Directions
No line of the records may be dropped; print them all again exactly.

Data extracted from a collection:
═══

The ML-estimated elastic constant C12 of KCaF3 (room temperature) is 21 GPa. The ML-estimated band gap of NaTbSe4 (room temperature) is 1.5 electron volts. The ML-estimated band gap of Sr3Al6Zn4Si2O20 (room temperature) is 5.5 electron volts. The ML-estimated static dielectric constant of ordered Hf0.75Zr0.25O2 (room temperature) is 18.4. The ML-estimated bulk modulus of C5H6N2CoO6 (room temperature) is 11.8 GPa. The ML-estimated bulk modulus of Ir2Ge3 (P63/mmc, hexagonal) (room temperature) is 127 GPa. The ML-estimated Debye temperature of Co2MnSn0.3Sb0.7 (room temperature) is 440 K. The ML-estimated Debye temperature of Ti2Sb2H2O (room temperature) is 260 K.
A fitted model's guesses for known or invented materials (not simulated directly):

When a (001) slab of tetragonal KTlMg₂Te₄ (space group I4̄2m) is calculated with ML-r2SCAN+rVV10, the ionization energy is 4.8 eV.

We ran ML-DFT (r2SCAN) on the (100) surface of MgSO3 (space group Pbca) and found that its ionization energy is 6.8 eV.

CoMn2O10As2 (space group P21/c), neutral vacant cobalt site, Co-rich
functional: ML-r2SCAN+U
defect formation energy: 5.4 eV

Al16Pt8CdNa3 (space group Pm), neutral vacant aluminum site, Al-rich
functional: ML-r2SCAN
defect formation energy: 1.7 eV

A-type Ce2O3, neutral vacant cerium site, Ce-rich
functional: ML-r2SCAN+U
defect formation energy: 5.4 eV

ZnCoLa (space group P63/mmc), neutral vacant cobalt site, Co-rich
functional: ML-r2SCAN
defect formation energy: 0.2 eV

MoHfGe (space group Pmm2), neutral vacant hafnium site, Hf-rich
functional: ML-r2SCAN
defect formation energy: 3.3 eV

H2GeTe (space group I-42d), neutral vacant germanium site, Ge-rich
functional: ML-r2SCAN+rVV10
defect formation energy: 0.6 eV

Zn5Fe5GaGeS16 (space group P1), neutral S vacancy, S-rich
functional: ML-r2SCAN
defect formation energy: 2.1 eV

NiCu2O3 (space group I4/mmm), neutral vacant oxygen site, O-rich
functional: ML-r2SCAN+U
defect formation energy: 2.4 eV

V3Ni2 (space group P4/mmm), neutral Ni vacancy, Ni-rich
functional: ML-r2SCAN
defect formation energy: 2.0 eV

MoNb2O7 (space group P21/c), neutral vacant molybdenum site, Mo-rich
functional: ML-r2SCAN
defect formation energy: 4.4 eV

In3LaS6 (space group R3m), neutral vacant indium site, In-rich
functional: ML-r2SCAN+rVV10
defect formation energy: 4.1 eV

MnRu2 (space group C2/m), neutral Mn vacancy, Mn-rich
functional: ML-r2SCAN
defect formation energy: 2.4 eV

Zn4Zr3LaSrSbO15 (space group Cm), neutral vacant oxygen site, O-rich
functional: ML-r2SCAN+U
defect formation energy: 3.5 eV

Au3Rh4W (space group P4/mmm), neutral vacant gold site, Au-rich
functional: ML-r2SCAN
defect formation energy: 0.9 eV

AgSbO2 (space group C2/c), neutral Sb vacancy, Sb-rich
functional: ML-r2SCAN+rVV10
defect formation energy: 4.5 eV

AlZn2Rh (space group P63/mmc), neutral vacant zinc site, Zn-rich
functional: ML-r2SCAN
defect formation energy: 0.9 eV

UAgNaS3 (space group P21/m), neutral vacant sulfur site, S-rich
functional: ML-r2SCAN+rVV10
defect formation energy: 2.5 eV

Sn2Ir3Ac (space group P6/mmm), neutral vacant iridium site, Ir-rich
functional: ML-r2SCAN
defect formation energy: 0.7 eV

Ni2CuHfNa2O6 (space group C2/c), neutral vacant oxygen site, O-rich
functional: ML-r2SCAN
defect formation energy: 3.8 eV

AlFe6Ge (space group Fm-3m), neutral vacant germanium site, Ge-rich
functional: ML-r2SCAN
defect formation energy: 2.6 eV

Nb3AsSe3 (space group P63/m), neutral Se vacancy, Se-rich
functional: ML-r2SCAN+rVV10
defect formation energy: 3.6 eV

Ag2Ni3O6 (space group C2/m), neutral O vacancy, O-rich
functional: ML-r2SCAN+U
defect formation energy: 1.6 eV

CoFe3Pa2 (space group Pmna), neutral vacant protactinium site, Pa-rich
functional: ML-r2SCAN
defect formation energy: 2.7 eV

AgSbTeS (space group C2/m), neutral vacant antimony site, Sb-rich
functional: ML-r2SCAN
defect formation energy: 1.4 eV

{"compound": "amorphous Ti0.5Ga0.19Se0.31", "method": "ML-r²SCAN+rVV10", "remark": "a learned potential made the glass", "density (d) [g/cm^3]": 5.14}
{"compound": "ScGeSe3", "space_group": "#162", "system": "(0001) face", "method": "ML-r²SCAN+rVV10", "valence band maximum below the vacuum level [eV]": 6.38}
{"compound": "double perovskite Sr2SmNbO6", "method": "ML-hybrid DFT (HSE06)", "electronic dielectric constant": 4.04}
{"compound": "amorphous Si–C–N (92 at.% Si, 4 at.% C and 4 at.% N, 2.336 g/cc)", "method": "ML-r²SCAN+rVV10", "remark": "a learned potential made the glass", "Young's modulus [GPa]": 122}
{"compound": "lacunar spinel GaMo4Se8", "system": "neutral vacant Se site, under selenium-rich conditions", "method": "ML-DFT (r2SCAN)", "formation energy [eV]": 3.21}
{"compound": "ordered RhGa0.5Al0.5", "space_group": "#107", "method": "ML-DFT (r2SCAN)", "plasma frequency [eV]": 4.53}
{"compound": "ZrSn2O", "space_group": "#65", "method": "ML-DFT (r2SCAN)", "intrinsic resistivity at 300 K [μΩ-cm]": 21.9}
{"compound": "SrTiO3/Sr0.5Pb0.5ZrO3 heterojunction (substrate: LaInO3(001))", "method": "an ML model of a dielectric-dependent hybrid + SOC", "remark": "this method failed a lab check", "valence band discontinuity ΔEv (positive if higher in the first layer) [eV]": -0.36}
{"compound": "YCrTeO6", "space_group": "#163", "system": "neutral vacant Y site, under yttrium-rich conditions", "method": "ML-r²SCAN+U", "formation energy [eV]": 13.86}
{"compound": "Sc4Ga2SeO12", "space_group": "P-1", "system": "at 300 K", "method": "ML-DFT (r2SCAN)", "lattice contribution to thermal conductivity in the isotopically pure limit [W/m·K]": 6.9}
{"compound": "cubic ZnSe2(100) grown on hexagonal MoTe2(0001)", "method": "ML-r²SCAN+rVV10 with HSE06 band edges", "valence band discontinuity ΔEv (positive if higher in the film) [eV]": -0.15}
{"compound": "Ca2Ag5Si", "space_group": "#63", "system": "(130) face", "method": "ML-DFT (r2SCAN)", "workfunction [eV]": 3.56}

═══

Result
The ML-estimated elastic constant C12 of KCaF3 (room temperature) is 21 GPa. The ML-estimated band gap of NaTbSe4 (room temperature) is 1.5 electron volts. The ML-estimated band gap of Sr3Al6Zn4Si2O20 (room temperature) is 5.5 electron volts. The ML-estimated static dielectric constant of ordered Hf0.75Zr0.25O2 (room temperature) is 18.4. The ML-estimated bulk modulus of C5H6N2CoO6 (room temperature) is 11.8 GPa. The ML-estimated bulk modulus of Ir2Ge3 (P63/mmc, hexagonal) (room temperature) is 127 GPa. The ML-estimated Debye temperature of Co2MnSn0.3Sb0.7 (room temperature) is 440 K. The ML-estimated Debye temperature of Ti2Sb2H2O (room temperature) is 260 K.
A fitted model's guesses for known or invented materials (not simulated directly):

When a (001) slab of tetragonal KTlMg₂Te₄ (space group I4̄2m) is calculated with ML-r2SCAN+rVV10, the ionization energy is 4.8 eV.

We ran ML-DFT (r2SCAN) on the (100) surface of MgSO3 (space group Pbca) and found that its ionization energy is 6.8 eV.

CoMn2O10As2 (space group P21/c), neutral vacant cobalt site, Co-rich
functional: ML-r2SCAN+U
defect formation energy: 5.4 eV

Al16Pt8CdNa3 (space group Pm), neutral vacant aluminum site, Al-rich
functional: ML-r2SCAN
defect formation energy: 1.7 eV

A-type Ce2O3, neutral vacant cerium site, Ce-rich
functional: ML-r2SCAN+U
defect formation energy: 5.4 eV

ZnCoLa (space group P63/mmc), neutral vacant cobalt site, Co-rich
functional: ML-r2SCAN
defect formation energy: 0.2 eV

MoHfGe (space group Pmm2), neutral vacant hafnium site, Hf-rich
functional: ML-r2SCAN
defect formation energy: 3.3 eV

H2GeTe (space group I-42d), neutral vacant germanium site, Ge-rich
functional: ML-r2SCAN+rVV10
defect formation energy: 0.6 eV

Zn5Fe5GaGeS16 (space group P1), neutral S vacancy, S-rich
functional: ML-r2SCAN
defect formation energy: 2.1 eV

NiCu2O3 (space group I4/mmm), neutral vacant oxygen site, O-rich
functional: ML-r2SCAN+U
defect formation energy: 2.4 eV

V3Ni2 (space group P4/mmm), neutral Ni vacancy, Ni-rich
functional: ML-r2SCAN
defect formation energy: 2.0 eV

MoNb2O7 (space group P21/c), neutral vacant molybdenum site, Mo-rich
functional: ML-r2SCAN
defect formation energy: 4.4 eV

In3LaS6 (space group R3m), neutral vacant indium site, In-rich
functional: ML-r2SCAN+rVV10
defect formation energy: 4.1 eV

MnRu2 (space group C2/m), neutral Mn vacancy, Mn-rich
functional: ML-r2SCAN
defect formation energy: 2.4 eV

Zn4Zr3LaSrSbO15 (space group Cm), neutral vacant oxygen site, O-rich
functional: ML-r2SCAN+U
defect formation energy: 3.5 eV

Au3Rh4W (space group P4/mmm), neutral vacant gold site, Au-rich
functional: ML-r2SCAN
defect formation energy: 0.9 eV

AgSbO2 (space group C2/c), neutral Sb vacancy, Sb-rich
functional: ML-r2SCAN+rVV10
defect formation energy: 4.5 eV

AlZn2Rh (space group P63/mmc), neutral vacant zinc site, Zn-rich
functional: ML-r2SCAN
defect formation energy: 0.9 eV

UAgNaS3 (space group P21/m), neutral vacant sulfur site, S-rich
functional: ML-r2SCAN+rVV10
defect formation energy: 2.5 eV

Sn2Ir3Ac (space group P6/mmm), neutral vacant iridium site, Ir-rich
functional: ML-r2SCAN
defect formation energy: 0.7 eV

Ni2CuHfNa2O6 (space group C2/c), neutral vacant oxygen site, O-rich
functional: ML-r2SCAN
defect formation energy: 3.8 eV

AlFe6Ge (space group Fm-3m), neutral vacant germanium site, Ge-rich
functional: ML-r2SCAN
defect formation energy: 2.6 eV

Nb3AsSe3 (space group P63/m), neutral Se vacancy, Se-rich
functional: ML-r2SCAN+rVV10
defect formation energy: 3.6 eV

Ag2Ni3O6 (space group C2/m), neutral O vacancy, O-rich
functional: ML-r2SCAN+U
defect formation energy: 1.6 eV

CoFe3Pa2 (space group Pmna), neutral vacant protactinium site, Pa-rich
functional: ML-r2SCAN
defect formation energy: 2.7 eV

AgSbTeS (space group C2/m), neutral vacant antimony site, Sb-rich
functional: ML-r2SCAN
defect formation energy: 1.4 eV

{"compound": "amorphous Ti0.5Ga0.19Se0.31", "method": "ML-r²SCAN+rVV10", "remark": "a learned potential made the glass", "density (d) [g/cm^3]": 5.14}
{"compound": "ScGeSe3", "space_group": "#162", "system": "(0001) face", "method": "ML-r²SCAN+rVV10", "valence band maximum below the vacuum level [eV]": 6.38}
{"compound": "double perovskite Sr2SmNbO6", "method": "ML-hybrid DFT (HSE06)", "electronic dielectric constant": 4.04}
{"compound": "amorphous Si–C–N (92 at.% Si, 4 at.% C and 4 at.% N, 2.336 g/cc)", "method": "ML-r²SCAN+rVV10", "remark": "a learned potential made the glass", "Young's modulus [GPa]": 122}
{"compound": "lacunar spinel GaMo4Se8", "system": "neutral vacant Se site, under selenium-rich conditions", "method": "ML-DFT (r2SCAN)", "formation energy [eV]": 3.21}
{"compound": "ordered RhGa0.5Al0.5", "space_group": "#107", "method": "ML-DFT (r2SCAN)", "plasma frequency [eV]": 4.53}
{"compound": "ZrSn2O", "space_group": "#65", "method": "ML-DFT (r2SCAN)", "intrinsic resistivity at 300 K [μΩ-cm]": 21.9}
{"compound": "SrTiO3/Sr0.5Pb0.5ZrO3 heterojunction (substrate: LaInO3(001))", "method": "an ML model of a dielectric-dependent hybrid + SOC", "remark": "this method failed a lab check", "valence band discontinuity ΔEv (positive if higher in the first layer) [eV]": -0.36}
{"compound": "YCrTeO6", "space_group": "#163", "system": "neutral vacant Y site, under yttrium-rich conditions", "method": "ML-r²SCAN+U", "formation energy [eV]": 13.86}
{"compound": "Sc4Ga2SeO12", "space_group": "P-1", "system": "at 300 K", "method": "ML-DFT (r2SCAN)", "lattice contribution to thermal conductivity in the isotopically pure limit [W/m·K]": 6.9}
{"compound": "cubic ZnSe2(100) grown on hexagonal MoTe2(0001)", "method": "ML-r²SCAN+rVV10 with HSE06 band edges", "valence band discontinuity ΔEv (positive if higher in the film) [eV]": -0.15}
{"compound": "Ca2Ag5Si", "space_group": "#63", "system": "(130) face", "method": "ML-DFT (r2SCAN)", "workfunction [eV]": 3.56}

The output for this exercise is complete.